* What this task involves *
What lines in the listing include "mean"? Return a copy of each.

((

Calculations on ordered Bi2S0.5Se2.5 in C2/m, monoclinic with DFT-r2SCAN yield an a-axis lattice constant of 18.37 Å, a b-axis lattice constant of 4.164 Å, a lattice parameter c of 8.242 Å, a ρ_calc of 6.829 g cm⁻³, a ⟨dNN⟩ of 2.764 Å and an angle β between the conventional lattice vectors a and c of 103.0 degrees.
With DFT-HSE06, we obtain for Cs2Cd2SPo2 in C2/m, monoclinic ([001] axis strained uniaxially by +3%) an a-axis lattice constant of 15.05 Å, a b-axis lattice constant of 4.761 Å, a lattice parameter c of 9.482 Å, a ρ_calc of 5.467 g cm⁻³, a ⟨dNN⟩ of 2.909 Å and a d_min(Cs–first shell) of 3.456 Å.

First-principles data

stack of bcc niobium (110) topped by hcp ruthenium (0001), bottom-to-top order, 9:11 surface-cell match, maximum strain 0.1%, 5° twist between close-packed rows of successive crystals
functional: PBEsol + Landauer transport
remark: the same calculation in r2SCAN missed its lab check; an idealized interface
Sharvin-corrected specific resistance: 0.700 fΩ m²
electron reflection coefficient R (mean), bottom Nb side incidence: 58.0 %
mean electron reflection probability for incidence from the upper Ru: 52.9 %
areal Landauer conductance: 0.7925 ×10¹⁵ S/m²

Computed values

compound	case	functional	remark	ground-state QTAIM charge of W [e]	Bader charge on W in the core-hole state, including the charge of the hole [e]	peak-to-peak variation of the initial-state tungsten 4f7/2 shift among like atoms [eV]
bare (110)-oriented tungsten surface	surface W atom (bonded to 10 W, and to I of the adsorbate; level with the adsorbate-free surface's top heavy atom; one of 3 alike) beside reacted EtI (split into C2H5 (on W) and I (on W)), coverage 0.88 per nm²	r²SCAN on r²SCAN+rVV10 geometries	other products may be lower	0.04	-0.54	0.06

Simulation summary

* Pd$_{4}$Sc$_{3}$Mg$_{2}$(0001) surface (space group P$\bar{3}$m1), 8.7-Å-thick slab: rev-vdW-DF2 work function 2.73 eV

))

* Problem solution *
electron reflection coefficient R (mean), bottom Nb side incidence: 58.0 %
mean electron reflection probability for incidence from the upper Ru: 52.9 %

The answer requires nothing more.